▸ Work instructions
All lines from the opening of the entries below through the line containing "HSE12 | 0.00 |" must be output exactly as they appear, with no other lines.

▸ Items from a dataset
::::

Calculated properties

reaction NiO(OH)(g) + e⁻ → NiO(g) + OH⁻(g) / B2GP-PLYP-D3(BJ)//ωB97X-D3(BJ) (remark: not checked against measurements; spin-contaminated) / 0 K thermochemical limit for the reaction 2.04 eV
low-density a-InGaZnO<sub>4</sub> (ρ = 4.75 g/cm³), In atom (neighbours O at 2.08, 2.12, 2.19, 2.28, 2.37 and 2.37 Å; nearest metal Zn at 3.13 Å; 2.61 Å from the defect) at interstitial H (charge +1; as a hydroxyl; nearest metals In at 2.6 Å, In at 2.6 Å, Zn at 2.8 Å, In at 2.8 Å and Zn at 3.0 Å) / r2SCAN ΔSCF (remark: not checked against measurements; a learned potential made the glass; without the cell's charged background, about 0.2 eV higher per unit of positive charge) / ΔE<sub>B</sub>(In 3d) with respect to the pristine-film In average 0.46 eV
reaction HF* + O* → OH* + F* on Mo(321) / harmonic transition-state theory on RPBE//rev-vdW-DF2 / log10 of the forward reaction rate per site in s⁻¹ at unit coverages and 200 °C 10.7 / log10 of the forward reaction rate per site in s⁻¹ at unit coverages and 300 °C 10.9 / log10 of the forward reaction rate per site in s⁻¹ at unit coverages and 400 °C 11.1 / log10 k<sub>b</sub> (s⁻¹ per site, unit coverages) at 300 °C -0.5
a free-standing (011) film of 8 cation layers cut from polar orthorhombic (Pca21) ZrO2, polar axis c, with 1 × (OH⁻ added on the positive face and H⁺ added on the negative face) per 38 Å² cell / one-shot HSE06 on r2SCAN+rVV10 orbitals and geometries (remark: not checked against measurements) / γ<sub>surf</sub> (mean of both faces, relative to the crystal and free H2O at 0 K) 1.05 J/m2 / energy with respect to the bulk monoclinic (P21/c) phase and isolated H<sub>2</sub>O at 0 K 371.9 meV per cation / polymorph energy of the bulk from which the slab was cut, measured from the monoclinic (P21/c) bulk 62.4 meV per cation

| Formula | Space group | Theory | Computed energy gap [eV] |
|---|---|---|---|
| Pt2SOTe2 | Cm | HSE12 | 0.00 |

We ran PBE0-D3(BJ)//ωB97X-D3(BJ) on the gas-phase dissociative electron attachment e⁻ + AlClBr → AlBr + Cl⁻ (remark: not checked against measurements) and found that its thermochemical threshold energy at 0 K is -0.39 eV.
When the gas-phase dissociative ionization e⁻ + InCl2(AsH3) → InCl(AsH3) + Cl⁺ + 2 e⁻ is calculated with CCSD(T)//ωB97X-D3(BJ) (remark: not checked against measurements), the thermochemical threshold energy at 0 K is 14.88 eV.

Q: What does r2SCAN+rVV10 give for Mn$_3$Nb$_2$Ti (P4/mmm) (+1% strain applied along the [100] axis)?
A: The average DOS within approximately ±0.2 eV of the Fermi level is 0.522 states/eV per atom, the spin polarisation of the electronic states near the Fermi level is -47.83 % and the largest single-site spin moment (m$_{max}$) is 0.566 μB.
First-principles data

Compound	Functional	Remark	Result
amorphous Ag25Sb14Ge9Te52	r²SCAN+rVV10	a learned potential made the glass	harmonic heat capacity (100 K) 0.179 J/(g K); harmonic heat capacity (150 K) 0.196 J/(g K); harmonic heat capacity (200 K) 0.203 J/(g K); harmonic heat capacity (250 K) 0.207 J/(g K); harmonic heat capacity (300 K) 0.209 J/(g K); harmonic heat capacity (400 K) 0.211 J/(g K)
amorphous Sb18Ge17Te65	r²SCAN+rVV10	a learned potential made the glass; its conductivities tend to be high	Cahill-Pohl minimum thermal conductivity at 300 K 0.25 W/(m K); Cahill-Pohl minimum thermal conductivity at high temperature 0.25 W/(m K); longitudinal speed of sound 2.30 km/s; transverse speed of sound 1.22 km/s
Ni₅₁Ta₄₉ metallic glass (at.%)	DFT-r2SCAN	a learned potential made the glass; this method failed its lab check	total thermal conductivity (600 K) 9.97 W/(m K)
amorphous Si47N43O10 at 2.589 g/cm³	r²SCAN+rVV10	a learned potential made the glass	electronic dielectric constant 4.83; static dielectric constant 8.66
a-Si₀.₉₃Al₀.₀₇O₀.₁₂₂N₁.₂₂₉	r²SCAN+rVV10	a learned potential made the glass	density 3.02 g/cm³
a-Ge₂₃As₂₇Te₃₆Se₁₄ (at.%)	r²SCAN with HSE06's shift	a learned potential made the glass; this method failed a lab check: Tauc gap, between like materials	calculated Tauc gap 0.744 eV
a-Sb₂₇S₇₃ (at.%)	r²SCAN+rVV10	a learned potential made the glass; this method failed its lab check; its conductivities tend to be low	Allen-Feldman thermal conductivity at 300 K 0.172 W/(m K); thermal diffusivity at 300 K 0.124 mm²/s
a-Sb₃₂Te₅₅Se₁₃ (at.%)	r²SCAN+rVV10	a learned potential made the glass	harmonic heat capacity (500 K) 0.207 J/(g K); harmonic heat capacity (600 K) 0.208 J/(g K)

::::

▸ Exercise result
Calculated properties

reaction NiO(OH)(g) + e⁻ → NiO(g) + OH⁻(g) / B2GP-PLYP-D3(BJ)//ωB97X-D3(BJ) (remark: not checked against measurements; spin-contaminated) / 0 K thermochemical limit for the reaction 2.04 eV
low-density a-InGaZnO<sub>4</sub> (ρ = 4.75 g/cm³), In atom (neighbours O at 2.08, 2.12, 2.19, 2.28, 2.37 and 2.37 Å; nearest metal Zn at 3.13 Å; 2.61 Å from the defect) at interstitial H (charge +1; as a hydroxyl; nearest metals In at 2.6 Å, In at 2.6 Å, Zn at 2.8 Å, In at 2.8 Å and Zn at 3.0 Å) / r2SCAN ΔSCF (remark: not checked against measurements; a learned potential made the glass; without the cell's charged background, about 0.2 eV higher per unit of positive charge) / ΔE<sub>B</sub>(In 3d) with respect to the pristine-film In average 0.46 eV
reaction HF* + O* → OH* + F* on Mo(321) / harmonic transition-state theory on RPBE//rev-vdW-DF2 / log10 of the forward reaction rate per site in s⁻¹ at unit coverages and 200 °C 10.7 / log10 of the forward reaction rate per site in s⁻¹ at unit coverages and 300 °C 10.9 / log10 of the forward reaction rate per site in s⁻¹ at unit coverages and 400 °C 11.1 / log10 k<sub>b</sub> (s⁻¹ per site, unit coverages) at 300 °C -0.5
a free-standing (011) film of 8 cation layers cut from polar orthorhombic (Pca21) ZrO2, polar axis c, with 1 × (OH⁻ added on the positive face and H⁺ added on the negative face) per 38 Å² cell / one-shot HSE06 on r2SCAN+rVV10 orbitals and geometries (remark: not checked against measurements) / γ<sub>surf</sub> (mean of both faces, relative to the crystal and free H2O at 0 K) 1.05 J/m2 / energy with respect to the bulk monoclinic (P21/c) phase and isolated H<sub>2</sub>O at 0 K 371.9 meV per cation / polymorph energy of the bulk from which the slab was cut, measured from the monoclinic (P21/c) bulk 62.4 meV per cation

| Formula | Space group | Theory | Computed energy gap [eV] |
|---|---|---|---|
| Pt2SOTe2 | Cm | HSE12 | 0.00 |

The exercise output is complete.